Task instructions:
Return the data below exactly, but only from the line containing "Q: What does ML-DFT (r2SCAN) give for amorphous La48Zr44Nb8" through the line containing "Answer: ε(0) 19", with both of those lines included.

[Saved data entries]
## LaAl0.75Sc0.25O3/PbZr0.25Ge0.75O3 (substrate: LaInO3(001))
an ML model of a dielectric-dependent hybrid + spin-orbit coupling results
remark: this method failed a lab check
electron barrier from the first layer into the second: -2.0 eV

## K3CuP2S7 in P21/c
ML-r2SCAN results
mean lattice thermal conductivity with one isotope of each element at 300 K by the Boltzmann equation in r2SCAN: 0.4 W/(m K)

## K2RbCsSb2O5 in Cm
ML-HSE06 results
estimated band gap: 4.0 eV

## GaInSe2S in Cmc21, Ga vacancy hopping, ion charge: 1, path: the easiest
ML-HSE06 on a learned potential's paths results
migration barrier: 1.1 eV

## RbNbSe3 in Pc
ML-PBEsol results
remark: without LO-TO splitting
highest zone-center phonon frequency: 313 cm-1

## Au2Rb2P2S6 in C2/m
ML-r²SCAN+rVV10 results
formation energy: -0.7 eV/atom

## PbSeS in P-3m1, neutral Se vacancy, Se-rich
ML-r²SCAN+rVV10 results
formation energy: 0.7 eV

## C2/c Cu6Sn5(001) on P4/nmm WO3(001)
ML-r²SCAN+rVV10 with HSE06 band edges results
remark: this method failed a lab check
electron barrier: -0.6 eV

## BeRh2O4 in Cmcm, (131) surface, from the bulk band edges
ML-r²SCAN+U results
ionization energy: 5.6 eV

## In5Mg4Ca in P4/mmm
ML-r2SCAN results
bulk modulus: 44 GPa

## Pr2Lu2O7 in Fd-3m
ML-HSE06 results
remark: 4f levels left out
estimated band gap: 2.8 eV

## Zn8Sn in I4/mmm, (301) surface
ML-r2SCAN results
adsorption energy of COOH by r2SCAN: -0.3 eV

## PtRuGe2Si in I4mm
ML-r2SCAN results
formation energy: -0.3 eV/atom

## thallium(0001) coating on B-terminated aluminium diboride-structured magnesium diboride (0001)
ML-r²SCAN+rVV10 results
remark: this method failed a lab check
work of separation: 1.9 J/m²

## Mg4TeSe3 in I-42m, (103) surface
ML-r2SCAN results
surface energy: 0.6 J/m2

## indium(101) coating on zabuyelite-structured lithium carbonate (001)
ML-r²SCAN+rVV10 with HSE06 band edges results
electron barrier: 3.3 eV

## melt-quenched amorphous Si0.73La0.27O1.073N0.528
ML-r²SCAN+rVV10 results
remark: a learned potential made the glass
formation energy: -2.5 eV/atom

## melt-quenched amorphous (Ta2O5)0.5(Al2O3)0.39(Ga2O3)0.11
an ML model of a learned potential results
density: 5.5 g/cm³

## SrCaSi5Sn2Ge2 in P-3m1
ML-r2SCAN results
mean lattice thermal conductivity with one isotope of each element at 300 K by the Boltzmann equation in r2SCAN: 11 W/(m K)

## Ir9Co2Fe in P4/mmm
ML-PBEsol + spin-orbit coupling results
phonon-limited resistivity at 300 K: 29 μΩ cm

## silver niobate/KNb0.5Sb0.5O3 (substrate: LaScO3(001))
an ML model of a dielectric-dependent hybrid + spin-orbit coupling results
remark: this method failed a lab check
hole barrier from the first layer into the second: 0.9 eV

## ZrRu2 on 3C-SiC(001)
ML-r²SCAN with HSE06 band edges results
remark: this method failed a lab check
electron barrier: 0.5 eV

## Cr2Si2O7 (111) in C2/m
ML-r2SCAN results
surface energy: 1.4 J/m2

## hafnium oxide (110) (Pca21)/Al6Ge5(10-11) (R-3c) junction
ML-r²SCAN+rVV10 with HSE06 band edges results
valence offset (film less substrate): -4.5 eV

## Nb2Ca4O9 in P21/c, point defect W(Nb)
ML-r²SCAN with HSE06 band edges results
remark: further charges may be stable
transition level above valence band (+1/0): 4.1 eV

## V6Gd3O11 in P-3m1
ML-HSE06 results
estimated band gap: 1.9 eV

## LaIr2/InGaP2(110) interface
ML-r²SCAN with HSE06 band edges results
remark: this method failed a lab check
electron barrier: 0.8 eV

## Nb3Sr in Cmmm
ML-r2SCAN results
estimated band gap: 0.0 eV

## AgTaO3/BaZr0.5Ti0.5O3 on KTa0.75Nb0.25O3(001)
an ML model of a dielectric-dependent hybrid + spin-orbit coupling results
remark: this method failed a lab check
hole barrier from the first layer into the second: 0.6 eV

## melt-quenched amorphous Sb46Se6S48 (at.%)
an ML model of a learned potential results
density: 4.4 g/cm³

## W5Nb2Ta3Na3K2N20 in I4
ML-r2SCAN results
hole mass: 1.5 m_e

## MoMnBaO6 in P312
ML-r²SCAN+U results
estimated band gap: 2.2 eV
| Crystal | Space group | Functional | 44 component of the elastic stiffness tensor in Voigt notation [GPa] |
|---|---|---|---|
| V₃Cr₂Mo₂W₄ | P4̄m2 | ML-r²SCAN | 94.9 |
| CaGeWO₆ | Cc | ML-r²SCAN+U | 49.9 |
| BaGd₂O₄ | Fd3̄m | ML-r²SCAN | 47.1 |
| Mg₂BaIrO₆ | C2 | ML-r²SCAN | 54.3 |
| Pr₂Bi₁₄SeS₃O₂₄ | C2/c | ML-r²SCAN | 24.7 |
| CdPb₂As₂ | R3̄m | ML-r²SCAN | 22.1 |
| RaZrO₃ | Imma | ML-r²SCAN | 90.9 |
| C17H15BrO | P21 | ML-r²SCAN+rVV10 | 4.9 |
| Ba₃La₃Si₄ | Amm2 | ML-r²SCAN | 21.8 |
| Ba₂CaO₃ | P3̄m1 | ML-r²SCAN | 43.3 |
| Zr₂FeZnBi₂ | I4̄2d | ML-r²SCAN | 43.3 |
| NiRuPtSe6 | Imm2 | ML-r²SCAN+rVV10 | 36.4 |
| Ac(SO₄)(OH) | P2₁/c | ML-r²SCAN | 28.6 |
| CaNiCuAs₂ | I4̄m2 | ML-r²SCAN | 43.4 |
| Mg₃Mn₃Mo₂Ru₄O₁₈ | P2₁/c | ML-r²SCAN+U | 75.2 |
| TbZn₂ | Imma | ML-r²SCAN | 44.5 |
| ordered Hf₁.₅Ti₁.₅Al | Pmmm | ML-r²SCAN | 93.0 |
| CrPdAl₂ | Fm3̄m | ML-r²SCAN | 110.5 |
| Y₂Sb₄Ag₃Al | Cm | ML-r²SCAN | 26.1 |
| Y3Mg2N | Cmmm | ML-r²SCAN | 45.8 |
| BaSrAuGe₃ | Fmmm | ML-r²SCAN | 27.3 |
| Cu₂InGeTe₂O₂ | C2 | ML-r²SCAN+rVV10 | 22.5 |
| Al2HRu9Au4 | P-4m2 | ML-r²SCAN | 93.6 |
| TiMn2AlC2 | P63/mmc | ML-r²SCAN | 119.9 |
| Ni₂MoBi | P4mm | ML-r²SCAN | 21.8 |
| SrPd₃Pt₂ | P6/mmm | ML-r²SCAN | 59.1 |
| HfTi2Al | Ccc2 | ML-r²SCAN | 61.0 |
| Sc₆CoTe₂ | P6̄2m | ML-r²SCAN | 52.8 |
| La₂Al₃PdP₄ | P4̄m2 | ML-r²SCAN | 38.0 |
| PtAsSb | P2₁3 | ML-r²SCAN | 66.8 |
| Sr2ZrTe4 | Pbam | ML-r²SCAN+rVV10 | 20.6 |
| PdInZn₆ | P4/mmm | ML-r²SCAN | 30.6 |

==

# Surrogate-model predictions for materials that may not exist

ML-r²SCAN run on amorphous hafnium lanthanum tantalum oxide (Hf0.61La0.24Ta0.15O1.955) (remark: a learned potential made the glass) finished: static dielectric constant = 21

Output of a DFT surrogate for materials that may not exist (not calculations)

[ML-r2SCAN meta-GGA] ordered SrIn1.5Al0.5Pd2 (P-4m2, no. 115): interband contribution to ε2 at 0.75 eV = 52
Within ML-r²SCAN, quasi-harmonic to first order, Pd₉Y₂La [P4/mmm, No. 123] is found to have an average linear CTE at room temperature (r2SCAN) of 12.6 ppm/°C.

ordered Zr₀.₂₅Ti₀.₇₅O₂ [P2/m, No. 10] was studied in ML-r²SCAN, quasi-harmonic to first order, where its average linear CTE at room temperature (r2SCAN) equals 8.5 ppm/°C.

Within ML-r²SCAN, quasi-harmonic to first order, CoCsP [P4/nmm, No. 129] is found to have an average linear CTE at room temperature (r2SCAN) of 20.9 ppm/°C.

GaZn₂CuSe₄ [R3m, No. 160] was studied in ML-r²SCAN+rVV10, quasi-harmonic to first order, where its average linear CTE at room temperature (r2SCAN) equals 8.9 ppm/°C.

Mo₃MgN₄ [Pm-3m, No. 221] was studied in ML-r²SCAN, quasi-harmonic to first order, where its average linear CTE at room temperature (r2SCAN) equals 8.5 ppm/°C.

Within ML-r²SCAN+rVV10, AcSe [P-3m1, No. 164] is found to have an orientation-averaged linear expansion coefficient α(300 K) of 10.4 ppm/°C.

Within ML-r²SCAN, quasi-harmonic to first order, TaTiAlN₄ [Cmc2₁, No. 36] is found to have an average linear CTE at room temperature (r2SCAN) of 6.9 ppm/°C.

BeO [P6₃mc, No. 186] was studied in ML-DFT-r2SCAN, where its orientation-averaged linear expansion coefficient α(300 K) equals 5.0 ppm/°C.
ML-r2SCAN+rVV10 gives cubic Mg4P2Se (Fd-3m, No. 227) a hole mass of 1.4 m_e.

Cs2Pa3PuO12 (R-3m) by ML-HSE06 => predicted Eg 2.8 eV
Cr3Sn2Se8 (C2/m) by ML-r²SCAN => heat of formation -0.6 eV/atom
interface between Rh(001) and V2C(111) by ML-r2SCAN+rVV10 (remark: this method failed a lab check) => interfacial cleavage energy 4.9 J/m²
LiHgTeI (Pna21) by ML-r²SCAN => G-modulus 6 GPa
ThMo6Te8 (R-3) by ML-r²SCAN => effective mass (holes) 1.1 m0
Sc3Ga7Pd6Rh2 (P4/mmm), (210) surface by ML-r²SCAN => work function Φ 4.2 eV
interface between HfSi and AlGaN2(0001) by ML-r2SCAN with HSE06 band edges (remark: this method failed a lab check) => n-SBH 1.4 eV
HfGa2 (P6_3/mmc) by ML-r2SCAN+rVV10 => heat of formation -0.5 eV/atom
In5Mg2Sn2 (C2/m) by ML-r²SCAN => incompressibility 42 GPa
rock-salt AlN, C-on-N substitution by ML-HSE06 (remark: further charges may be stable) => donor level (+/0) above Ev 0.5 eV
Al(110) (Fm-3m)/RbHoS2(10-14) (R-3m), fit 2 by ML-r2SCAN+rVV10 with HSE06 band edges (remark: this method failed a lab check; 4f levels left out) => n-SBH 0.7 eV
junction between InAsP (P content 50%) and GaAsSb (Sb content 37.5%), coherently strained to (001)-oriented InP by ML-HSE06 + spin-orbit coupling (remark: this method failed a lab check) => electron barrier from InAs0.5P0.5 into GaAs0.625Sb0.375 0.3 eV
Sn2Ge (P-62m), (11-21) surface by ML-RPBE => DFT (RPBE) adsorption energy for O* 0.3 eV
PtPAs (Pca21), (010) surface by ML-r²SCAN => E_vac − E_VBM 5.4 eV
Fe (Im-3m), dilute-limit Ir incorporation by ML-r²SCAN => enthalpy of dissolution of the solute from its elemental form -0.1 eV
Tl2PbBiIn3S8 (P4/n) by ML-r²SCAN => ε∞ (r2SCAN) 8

...

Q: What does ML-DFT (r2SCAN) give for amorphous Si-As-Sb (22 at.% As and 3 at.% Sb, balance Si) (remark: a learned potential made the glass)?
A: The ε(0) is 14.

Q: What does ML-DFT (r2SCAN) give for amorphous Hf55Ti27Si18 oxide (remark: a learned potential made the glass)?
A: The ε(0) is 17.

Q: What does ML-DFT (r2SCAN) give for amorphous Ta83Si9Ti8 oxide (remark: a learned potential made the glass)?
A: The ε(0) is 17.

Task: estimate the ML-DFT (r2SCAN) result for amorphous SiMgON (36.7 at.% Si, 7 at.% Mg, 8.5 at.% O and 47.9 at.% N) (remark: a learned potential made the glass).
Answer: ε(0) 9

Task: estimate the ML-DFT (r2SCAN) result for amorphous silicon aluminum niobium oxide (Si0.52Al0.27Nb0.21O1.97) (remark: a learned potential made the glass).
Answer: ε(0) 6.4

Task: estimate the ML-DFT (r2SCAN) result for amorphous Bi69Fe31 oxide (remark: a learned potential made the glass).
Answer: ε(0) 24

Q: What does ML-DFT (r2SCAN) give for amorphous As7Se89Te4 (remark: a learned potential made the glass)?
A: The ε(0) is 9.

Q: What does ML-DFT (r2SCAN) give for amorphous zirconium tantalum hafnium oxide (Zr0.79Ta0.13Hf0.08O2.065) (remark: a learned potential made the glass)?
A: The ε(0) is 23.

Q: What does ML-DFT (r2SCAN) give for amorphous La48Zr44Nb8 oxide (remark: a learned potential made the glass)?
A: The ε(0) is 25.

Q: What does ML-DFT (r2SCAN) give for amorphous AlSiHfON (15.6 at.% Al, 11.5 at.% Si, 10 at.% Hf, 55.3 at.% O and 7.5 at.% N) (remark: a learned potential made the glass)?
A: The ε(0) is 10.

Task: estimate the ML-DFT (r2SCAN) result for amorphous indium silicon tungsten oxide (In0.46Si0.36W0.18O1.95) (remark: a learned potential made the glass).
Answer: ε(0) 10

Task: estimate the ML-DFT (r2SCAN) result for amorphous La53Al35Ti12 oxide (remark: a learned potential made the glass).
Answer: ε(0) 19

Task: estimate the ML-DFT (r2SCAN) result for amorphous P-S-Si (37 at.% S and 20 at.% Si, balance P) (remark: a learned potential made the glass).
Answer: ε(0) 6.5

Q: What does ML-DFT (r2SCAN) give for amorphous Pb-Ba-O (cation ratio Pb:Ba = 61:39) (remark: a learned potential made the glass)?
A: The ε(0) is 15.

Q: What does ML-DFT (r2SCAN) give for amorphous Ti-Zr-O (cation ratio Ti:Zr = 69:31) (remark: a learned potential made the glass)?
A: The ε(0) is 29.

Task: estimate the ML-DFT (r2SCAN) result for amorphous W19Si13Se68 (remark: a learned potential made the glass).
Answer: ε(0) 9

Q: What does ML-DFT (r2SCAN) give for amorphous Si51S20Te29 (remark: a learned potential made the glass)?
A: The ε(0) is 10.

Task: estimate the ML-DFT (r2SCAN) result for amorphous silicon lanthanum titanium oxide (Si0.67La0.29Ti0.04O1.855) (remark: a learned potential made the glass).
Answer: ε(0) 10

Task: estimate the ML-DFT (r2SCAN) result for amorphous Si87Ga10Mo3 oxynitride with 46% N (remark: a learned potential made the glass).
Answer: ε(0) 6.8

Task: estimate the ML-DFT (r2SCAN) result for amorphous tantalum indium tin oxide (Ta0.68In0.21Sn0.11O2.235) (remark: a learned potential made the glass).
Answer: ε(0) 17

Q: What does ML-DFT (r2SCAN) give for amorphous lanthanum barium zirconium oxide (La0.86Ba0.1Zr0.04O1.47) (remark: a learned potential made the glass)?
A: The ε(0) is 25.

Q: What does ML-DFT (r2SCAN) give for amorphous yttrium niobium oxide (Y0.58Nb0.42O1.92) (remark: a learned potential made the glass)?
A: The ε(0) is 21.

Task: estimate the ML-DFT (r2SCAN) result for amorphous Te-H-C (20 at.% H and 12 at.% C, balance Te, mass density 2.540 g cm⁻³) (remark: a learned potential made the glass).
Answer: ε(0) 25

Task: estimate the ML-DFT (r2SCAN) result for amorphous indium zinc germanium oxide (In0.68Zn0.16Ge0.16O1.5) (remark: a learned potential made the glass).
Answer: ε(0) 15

Answer section:
Q: What does ML-DFT (r2SCAN) give for amorphous La48Zr44Nb8 oxide (remark: a learned potential made the glass)?
A: The ε(0) is 25.

Q: What does ML-DFT (r2SCAN) give for amorphous AlSiHfON (15.6 at.% Al, 11.5 at.% Si, 10 at.% Hf, 55.3 at.% O and 7.5 at.% N) (remark: a learned potential made the glass)?
A: The ε(0) is 10.

Task: estimate the ML-DFT (r2SCAN) result for amorphous indium silicon tungsten oxide (In0.46Si0.36W0.18O1.95) (remark: a learned potential made the glass).
Answer: ε(0) 10

Task: estimate the ML-DFT (r2SCAN) result for amorphous La53Al35Ti12 oxide (remark: a learned potential made the glass).
Answer: ε(0) 19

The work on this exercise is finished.